#### [What you are asked to do]
Transcribe, word for word, every record in the data below.

#### [Extracted material]
Formula & Symmetry & Method & Remark & Result \\
\hline
tetragonal VZrSb & I4/mmm & PET-OMAD-S (machine-learned potential) & - & VRH shear modulus G 42.16 GPa; isotropic Young's modulus in the Voigt–Reuss–Hill (VRH) scheme 114.3 GPa; elastic tensor component C11 153.2 GPa; elastic tensor component C12 125.7 GPa; elastic tensor component C13 109.0 GPa; elastic tensor component C33 199.5 GPa \\
monoclinic Ga₄TeSeS₂ & Cm & PET-OMAD-S+D3(BJ) (machine-learned potential) & - & VRH shear modulus G 22.90 GPa; isotropic Young's modulus in the Voigt–Reuss–Hill (VRH) scheme 57.04 GPa; Voigt-Reuss-Hill Poisson ratio ν_VRH 0.245 \\
tetragonal Ni₈CoFeMn₁₀ & I4/m & PET-OMat-S (machine-learned potential) & - & VRH shear modulus G 59.04 GPa; isotropic Young's modulus in the Voigt–Reuss–Hill (VRH) scheme 157.4 GPa; highest Γ-point phonon frequency of the simulation cell 267.4 cm^-1; formation energy referenced to the P4/m phases of Mn₅FeNi₄ and Mn₅CoNi₄ 0.938 meV atom⁻¹; Voigt-Reuss-Hill Poisson ratio ν_VRH 0.333; longitudinal acoustic velocity (polycrystalline average) 5.527 km s⁻¹ \\
tetragonal PdPt₄Co & P4/mmm & EAM (force field) & - & VRH shear modulus G 66.29 GPa; isotropic Young's modulus in the Voigt–Reuss–Hill (VRH) scheme 183.4 GPa; elastic tensor component C11 381.7 GPa; elastic tensor component C12 201.5 GPa; elastic tensor component C13 230.4 GPa; elastic tensor component C33 284.1 GPa \\
orthorhombic AgW₅ & Cmmm & SevenNet-l3i5 (machine-learned potential) & - & VRH shear modulus G 80.07 GPa; isotropic Young's modulus in the Voigt–Reuss–Hill (VRH) scheme 217.4 GPa; Voigt-Reuss-Hill Poisson ratio ν_VRH 0.358; longitudinal acoustic velocity (polycrystalline average) 4.572 km s⁻¹; transverse wave speed c_T in a polycrystalline solid 2.151 km s⁻¹; θ_D from elastic constants 283.5 K \\
trigonal MoNb₂ZrN₄ & P3m1 & PET-MAD-S 1.6 (machine-learned potential) & - & VRH shear modulus G 157.5 GPa; isotropic Young's modulus in the Voigt–Reuss–Hill (VRH) scheme 389.7 GPa; elastic tensor component C11 462.0 GPa; elastic tensor component C12 173.3 GPa; elastic tensor component C13 104.8 GPa; elastic tensor component C33 532.2 GPa \\
PtCu6 & I4/mmm & MEAM (force field) & doubtful: it relaxed to a cell whose proportions differ from the given one's by over 8% & VRH shear modulus G 51.83 GPa; isotropic Young's modulus in the Voigt–Reuss–Hill (VRH) scheme 139.9 GPa; elastic tensor component C11 240.9 GPa; elastic tensor component C12 113.1 GPa; elastic tensor component C13 132.7 GPa; elastic tensor component C33 169.8 GPa \\
tetragonal MgBa₂F₆ & I4/mmm & SevenNet-0 (machine-learned potential) & - & VRH shear modulus G 29.78 GPa; isotropic Young's modulus in the Voigt–Reuss–Hill (VRH) scheme 75.82 GPa; elastic tensor component C11 108.8 GPa; elastic tensor component C12 26.30 GPa; elastic tensor component C13 37.89 GPa; elastic tensor component C33 81.07 GPa \\
Nb6WRh & I4/mmm & PET-OMAD-S (machine-learned potential) & - & VRH shear modulus G 53.17 GPa; isotropic Young's modulus in the Voigt–Reuss–Hill (VRH) scheme 145.1 GPa; elastic tensor component C11 251.1 GPa; elastic tensor component C12 155.5 GPa; elastic tensor component C13 131.5 GPa; elastic tensor component C33 267.5 GPa \\
trigonal NiCo₅Fe₆ & P3̄m1 & SevenNet-l3i5 (machine-learned potential) & - & VRH shear modulus G 73.35 GPa; isotropic Young's modulus in the Voigt–Reuss–Hill (VRH) scheme 201.3 GPa; elastic tensor component C11 399.1 GPa; elastic tensor component C12 174.9 GPa; elastic tensor component C13 172.5 GPa; elastic tensor component C33 546.6 GPa \\
tetragonal AuCu₂Y₃ & P4/mmm & PET-MAD-S 1.6 (machine-learned potential) & - & VRH shear modulus G 32.27 GPa; isotropic Young's modulus in the Voigt–Reuss–Hill (VRH) scheme 84.52 GPa; elastic tensor component C11 117.6 GPa; elastic tensor component C12 51.34 GPa; elastic tensor component C13 52.90 GPa; elastic tensor component C33 116.5 GPa \\
tetragonal CdMgCs₂Sb₂ & P4̄m2 & PET-OMat-S (machine-learned potential) & - & VRH shear modulus G 11.10 GPa; isotropic Young's modulus in the Voigt–Reuss–Hill (VRH) scheme 27.18 GPa; elastic tensor component C11 41.83 GPa; elastic tensor component C12 6.75 GPa; elastic tensor component C13 9.52 GPa; elastic tensor component C33 19.77 GPa \\
rhombohedral Ag₃K₃As₂ & R3̄m & GGA-PBEsol & - & VRH shear modulus G 12.12 GPa; isotropic Young's modulus in the Voigt–Reuss–Hill (VRH) scheme 31.59 GPa; elastic tensor component C11 46.62 GPa; elastic tensor component C12 13.67 GPa; elastic tensor component C13 17.63 GPa; elastic tensor component C33 50.53 GPa \\
Ag4CuPd5 & Amm2 & EAM (force field) & - & VRH shear modulus G 40.38 GPa; isotropic Young's modulus in the Voigt–Reuss–Hill (VRH) scheme 110.9 GPa; highest Γ-point phonon frequency of the simulation cell 202.7 cm^-1; formation energy referenced to the I4/mmm phases of Ag₂Cu₃ and Ag₂Pd₃ -1.768 meV atom⁻¹; Voigt-Reuss-Hill Poisson ratio ν_VRH 0.374; longitudinal acoustic velocity (polycrystalline average) 4.240 km s⁻¹ \\
monoclinic Bi₂Sb₂STe₅ & P2/m & rVV10 & - & VRH shear modulus G 18.84 GPa; isotropic Young's modulus in the Voigt–Reuss–Hill (VRH) scheme 47.49 GPa; Voigt-Reuss-Hill Poisson ratio ν_VRH 0.260 \\
orthorhombic Ni₄La₄Ge₂AsP & Imm2 & SevenNet-0 (machine-learned potential) & - & VRH shear modulus G 24.77 GPa; isotropic Young's modulus in the Voigt–Reuss–Hill (VRH) scheme 68.33 GPa; highest Γ-point phonon frequency of the simulation cell 263.0 cm^-1; formation energy referenced to the P6̄m2 phases of La₂Ni₂GeAs and La₂Ni₂GeP -2.123 meV atom⁻¹; Voigt-Reuss-Hill Poisson ratio ν_VRH 0.380; longitudinal acoustic velocity (polycrystalline average) 4.282 km s⁻¹ \\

#### [Written solution]
Formula & Symmetry & Method & Remark & Result \\
\hline
tetragonal VZrSb & I4/mmm & PET-OMAD-S (machine-learned potential) & - & VRH shear modulus G 42.16 GPa; isotropic Young's modulus in the Voigt–Reuss–Hill (VRH) scheme 114.3 GPa; elastic tensor component C11 153.2 GPa; elastic tensor component C12 125.7 GPa; elastic tensor component C13 109.0 GPa; elastic tensor component C33 199.5 GPa \\
monoclinic Ga₄TeSeS₂ & Cm & PET-OMAD-S+D3(BJ) (machine-learned potential) & - & VRH shear modulus G 22.90 GPa; isotropic Young's modulus in the Voigt–Reuss–Hill (VRH) scheme 57.04 GPa; Voigt-Reuss-Hill Poisson ratio ν_VRH 0.245 \\
tetragonal Ni₈CoFeMn₁₀ & I4/m & PET-OMat-S (machine-learned potential) & - & VRH shear modulus G 59.04 GPa; isotropic Young's modulus in the Voigt–Reuss–Hill (VRH) scheme 157.4 GPa; highest Γ-point phonon frequency of the simulation cell 267.4 cm^-1; formation energy referenced to the P4/m phases of Mn₅FeNi₄ and Mn₅CoNi₄ 0.938 meV atom⁻¹; Voigt-Reuss-Hill Poisson ratio ν_VRH 0.333; longitudinal acoustic velocity (polycrystalline average) 5.527 km s⁻¹ \\
tetragonal PdPt₄Co & P4/mmm & EAM (force field) & - & VRH shear modulus G 66.29 GPa; isotropic Young's modulus in the Voigt–Reuss–Hill (VRH) scheme 183.4 GPa; elastic tensor component C11 381.7 GPa; elastic tensor component C12 201.5 GPa; elastic tensor component C13 230.4 GPa; elastic tensor component C33 284.1 GPa \\
orthorhombic AgW₅ & Cmmm & SevenNet-l3i5 (machine-learned potential) & - & VRH shear modulus G 80.07 GPa; isotropic Young's modulus in the Voigt–Reuss–Hill (VRH) scheme 217.4 GPa; Voigt-Reuss-Hill Poisson ratio ν_VRH 0.358; longitudinal acoustic velocity (polycrystalline average) 4.572 km s⁻¹; transverse wave speed c_T in a polycrystalline solid 2.151 km s⁻¹; θ_D from elastic constants 283.5 K \\
trigonal MoNb₂ZrN₄ & P3m1 & PET-MAD-S 1.6 (machine-learned potential) & - & VRH shear modulus G 157.5 GPa; isotropic Young's modulus in the Voigt–Reuss–Hill (VRH) scheme 389.7 GPa; elastic tensor component C11 462.0 GPa; elastic tensor component C12 173.3 GPa; elastic tensor component C13 104.8 GPa; elastic tensor component C33 532.2 GPa \\
PtCu6 & I4/mmm & MEAM (force field) & doubtful: it relaxed to a cell whose proportions differ from the given one's by over 8% & VRH shear modulus G 51.83 GPa; isotropic Young's modulus in the Voigt–Reuss–Hill (VRH) scheme 139.9 GPa; elastic tensor component C11 240.9 GPa; elastic tensor component C12 113.1 GPa; elastic tensor component C13 132.7 GPa; elastic tensor component C33 169.8 GPa \\
tetragonal MgBa₂F₆ & I4/mmm & SevenNet-0 (machine-learned potential) & - & VRH shear modulus G 29.78 GPa; isotropic Young's modulus in the Voigt–Reuss–Hill (VRH) scheme 75.82 GPa; elastic tensor component C11 108.8 GPa; elastic tensor component C12 26.30 GPa; elastic tensor component C13 37.89 GPa; elastic tensor component C33 81.07 GPa \\
Nb6WRh & I4/mmm & PET-OMAD-S (machine-learned potential) & - & VRH shear modulus G 53.17 GPa; isotropic Young's modulus in the Voigt–Reuss–Hill (VRH) scheme 145.1 GPa; elastic tensor component C11 251.1 GPa; elastic tensor component C12 155.5 GPa; elastic tensor component C13 131.5 GPa; elastic tensor component C33 267.5 GPa \\
trigonal NiCo₅Fe₆ & P3̄m1 & SevenNet-l3i5 (machine-learned potential) & - & VRH shear modulus G 73.35 GPa; isotropic Young's modulus in the Voigt–Reuss–Hill (VRH) scheme 201.3 GPa; elastic tensor component C11 399.1 GPa; elastic tensor component C12 174.9 GPa; elastic tensor component C13 172.5 GPa; elastic tensor component C33 546.6 GPa \\
tetragonal AuCu₂Y₃ & P4/mmm & PET-MAD-S 1.6 (machine-learned potential) & - & VRH shear modulus G 32.27 GPa; isotropic Young's modulus in the Voigt–Reuss–Hill (VRH) scheme 84.52 GPa; elastic tensor component C11 117.6 GPa; elastic tensor component C12 51.34 GPa; elastic tensor component C13 52.90 GPa; elastic tensor component C33 116.5 GPa \\
tetragonal CdMgCs₂Sb₂ & P4̄m2 & PET-OMat-S (machine-learned potential) & - & VRH shear modulus G 11.10 GPa; isotropic Young's modulus in the Voigt–Reuss–Hill (VRH) scheme 27.18 GPa; elastic tensor component C11 41.83 GPa; elastic tensor component C12 6.75 GPa; elastic tensor component C13 9.52 GPa; elastic tensor component C33 19.77 GPa \\
rhombohedral Ag₃K₃As₂ & R3̄m & GGA-PBEsol & - & VRH shear modulus G 12.12 GPa; isotropic Young's modulus in the Voigt–Reuss–Hill (VRH) scheme 31.59 GPa; elastic tensor component C11 46.62 GPa; elastic tensor component C12 13.67 GPa; elastic tensor component C13 17.63 GPa; elastic tensor component C33 50.53 GPa \\
Ag4CuPd5 & Amm2 & EAM (force field) & - & VRH shear modulus G 40.38 GPa; isotropic Young's modulus in the Voigt–Reuss–Hill (VRH) scheme 110.9 GPa; highest Γ-point phonon frequency of the simulation cell 202.7 cm^-1; formation energy referenced to the I4/mmm phases of Ag₂Cu₃ and Ag₂Pd₃ -1.768 meV atom⁻¹; Voigt-Reuss-Hill Poisson ratio ν_VRH 0.374; longitudinal acoustic velocity (polycrystalline average) 4.240 km s⁻¹ \\
monoclinic Bi₂Sb₂STe₅ & P2/m & rVV10 & - & VRH shear modulus G 18.84 GPa; isotropic Young's modulus in the Voigt–Reuss–Hill (VRH) scheme 47.49 GPa; Voigt-Reuss-Hill Poisson ratio ν_VRH 0.260 \\
orthorhombic Ni₄La₄Ge₂AsP & Imm2 & SevenNet-0 (machine-learned potential) & - & VRH shear modulus G 24.77 GPa; isotropic Young's modulus in the Voigt–Reuss–Hill (VRH) scheme 68.33 GPa; highest Γ-point phonon frequency of the simulation cell 263.0 cm^-1; formation energy referenced to the P6̄m2 phases of La₂Ni₂GeAs and La₂Ni₂GeP -2.123 meV atom⁻¹; Voigt-Reuss-Hill Poisson ratio ν_VRH 0.380; longitudinal acoustic velocity (polycrystalline average) 4.282 km s⁻¹ \\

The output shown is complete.